TASK BRIEF: Gather all lines from the material that contain the word "polarization".

SUPPLIED DATA:
________________________

First-principles data

1. low quartz (silica), (Ge_Si + Ge_Si) complex, charge -1, spin 1/2, about C1 symmetry, nucleus: O with 1 Si at 1.59 Å and 1 Ge at 1.79 Å, 1.79 Å from the atom with the most spin: HSE06 (remark: this charge is never the stable one) principal ¹⁷O hyperfine value (smallest in size) -27.5 MHz, principal ¹⁷O hyperfine value (middle in size) -27.8 MHz, principal ¹⁷O hyperfine value (largest in size) -40.0 MHz, core-polarization part of the isotropic ¹⁷O hyperfine coupling 2.40 MHz
2. monoclinic HfO2 (P21/c), Si on Hf's site next to interstitial H, charge 0, spin 1/2, about C1 symmetry, nucleus: O with 1 H at 1.00 Å and 3 Hf at 2.16 to 2.23 Å, 2.89 Å from the atom with the most spin: HSE06 (remark: this charge is never the stable one) principal ¹⁷O hyperfine value (smallest in size) -54.7 MHz, principal ¹⁷O hyperfine value (middle in size) -54.9 MHz, principal ¹⁷O hyperfine value (largest in size) -101 MHz, core-polarization part of the isotropic ¹⁷O hyperfine coupling 12.0 MHz
3. alpha-alumina (R-3c, #167), O_i defect, charge +2, spin 1, about C1 symmetry, nucleus: O with 4 Al at 1.87 to 2.02 Å, 2.19 Å from the atom with the most spin: HSE06 (remark: a lower, rearranged state exists; the ground state is unsure) principal ¹⁷O hyperfine value (smallest in size) 1.10 MHz, principal ¹⁷O hyperfine value (middle in size) 1.27 MHz, principal ¹⁷O hyperfine value (largest in size) -45.4 MHz, core-polarization part of the isotropic ¹⁷O hyperfine coupling 12.8 MHz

________________________

YOUR RESPONSE:
1. low quartz (silica), (Ge_Si + Ge_Si) complex, charge -1, spin 1/2, about C1 symmetry, nucleus: O with 1 Si at 1.59 Å and 1 Ge at 1.79 Å, 1.79 Å from the atom with the most spin: HSE06 (remark: this charge is never the stable one) principal ¹⁷O hyperfine value (smallest in size) -27.5 MHz, principal ¹⁷O hyperfine value (middle in size) -27.8 MHz, principal ¹⁷O hyperfine value (largest in size) -40.0 MHz, core-polarization part of the isotropic ¹⁷O hyperfine coupling 2.40 MHz
2. monoclinic HfO2 (P21/c), Si on Hf's site next to interstitial H, charge 0, spin 1/2, about C1 symmetry, nucleus: O with 1 H at 1.00 Å and 3 Hf at 2.16 to 2.23 Å, 2.89 Å from the atom with the most spin: HSE06 (remark: this charge is never the stable one) principal ¹⁷O hyperfine value (smallest in size) -54.7 MHz, principal ¹⁷O hyperfine value (middle in size) -54.9 MHz, principal ¹⁷O hyperfine value (largest in size) -101 MHz, core-polarization part of the isotropic ¹⁷O hyperfine coupling 12.0 MHz
3. alpha-alumina (R-3c, #167), O_i defect, charge +2, spin 1, about C1 symmetry, nucleus: O with 4 Al at 1.87 to 2.02 Å, 2.19 Å from the atom with the most spin: HSE06 (remark: a lower, rearranged state exists; the ground state is unsure) principal ¹⁷O hyperfine value (smallest in size) 1.10 MHz, principal ¹⁷O hyperfine value (middle in size) 1.27 MHz, principal ¹⁷O hyperfine value (largest in size) -45.4 MHz, core-polarization part of the isotropic ¹⁷O hyperfine coupling 12.8 MHz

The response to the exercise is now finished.